> Assignment
Below are records. Find each line in them that holds the word "site" and copy it.

Data items
------------------------------------------------------------

| 0.25 | 0.16 | 0.88 | 0.68 | 0.88 | 0.16 | 0.06 | 0.85 | 0.44 | 0.82 | 0.02 |
| 0.30 | 0.29 | 0.87 | 0.59 | 0.85 | 0.02 | 0.02 | 0.66 | 0.15 | 0.53 | 0.07 |
| 0.35 | 0.39 | 0.77 | 0.40 | 0.71 | 0.06 | 0.09 | 0.27 | 0.04 | 0.17 | 0.10 |
| 0.40 | 0.51 | 0.52 | 0.22 | 0.43 | 0.31 | 0.45 | 0.07 | 0.04 | 0.05 | 0.10 |
| 0.45 | 0.65 | 0.26 | 0.22 | 0.26 | 0.65 | 0.77 | 0.04 | 0.07 | 0.04 | 0.09 |
| 0.50 | 0.75 | 0.22 | 0.45 | 0.33 | 0.81 | 0.85 | 0.06 | 0.08 | 0.06 | 0.07 |
| 0.55 | 0.78 | 0.40 | 0.74 | 0.58 | 0.86 | 0.89 | 0.10 | 0.07 | 0.05 | 0.05 |
| 0.60 | 0.78 | 0.68 | 0.86 | 0.79 | 0.88 | 0.91 | 0.18 | 0.04 | 0.04 | 0.05 |
| 0.65 | 0.75 | 0.82 | 0.89 | 0.87 | 0.88 | 0.91 | 0.27 | 0.04 | 0.04 | 0.15 |
| 0.70 | 0.70 | 0.86 | 0.89 | 0.89 | 0.87 | 0.90 | 0.33 | 0.14 | 0.14 | 0.51 |
| 0.75 | 0.62 | 0.86 | 0.87 | 0.88 | 0.82 | 0.88 | 0.29 | 0.43 | 0.43 | 0.80 |

| Pair | Mean ELF where the density is least |
| --- | --- |
| Ge–Se | 0.69 |
| La–Cl | 0.21 |
| Y–Se | 0.20 |
| La–Se | 0.22 |
| Li–Cl | 0.03 |
| Li–Se | 0.02 |
| La–Ge | 0.05 |
| Y–Y | 0.08 |
| La–Y | 0.06 |
| Li–La | 0.04 |

Its maxima above 0.6 that lie over 0.45 Å from every nucleus mark bonding pairs, lone pairs, or the closed outer shell of an anion or a cation. One this close to a heavy atom can lie inside its core. In a void with almost no density the function is unreliable. Those over 0.5 Å beyond the nearest atom's covalent radius aren't listed. This is the highest beside each site.

| Nearest site | ELF | Fractional position | Distance (Å) | Next nearest | Its distance (Å) |
| --- | --- | --- | --- | --- | --- |
| Se20 | 0.94 | 0.988 0.350 0.188 | 0.87 | Ge7 | 2.86 |
| Se21 | 0.94 | 0.362 0.600 0.438 | 0.82 | Ge6 | 2.77 |
| Se24 | 0.94 | 0.638 0.025 0.938 | 0.86 | Ge4 | 2.82 |
| Se5 | 0.94 | 0.938 0.400 0.448 | 0.83 | Ge2 | 2.67 |
| Se2 | 0.94 | 0.988 0.350 0.688 | 0.93 | Ge1 | 2.95 |
| Se23 | 0.94 | 0.975 0.362 0.938 | 0.86 | Ge8 | 2.90 |
| Se19 | 0.94 | 0.638 0.025 0.688 | 0.85 | Ge9 | 2.80 |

------------------------------------------------------------

> Expected answer
Its maxima above 0.6 that lie over 0.45 Å from every nucleus mark bonding pairs, lone pairs, or the closed outer shell of an anion or a cation. One this close to a heavy atom can lie inside its core. In a void with almost no density the function is unreliable. Those over 0.5 Å beyond the nearest atom's covalent radius aren't listed. This is the highest beside each site.
| Nearest site | ELF | Fractional position | Distance (Å) | Next nearest | Its distance (Å) |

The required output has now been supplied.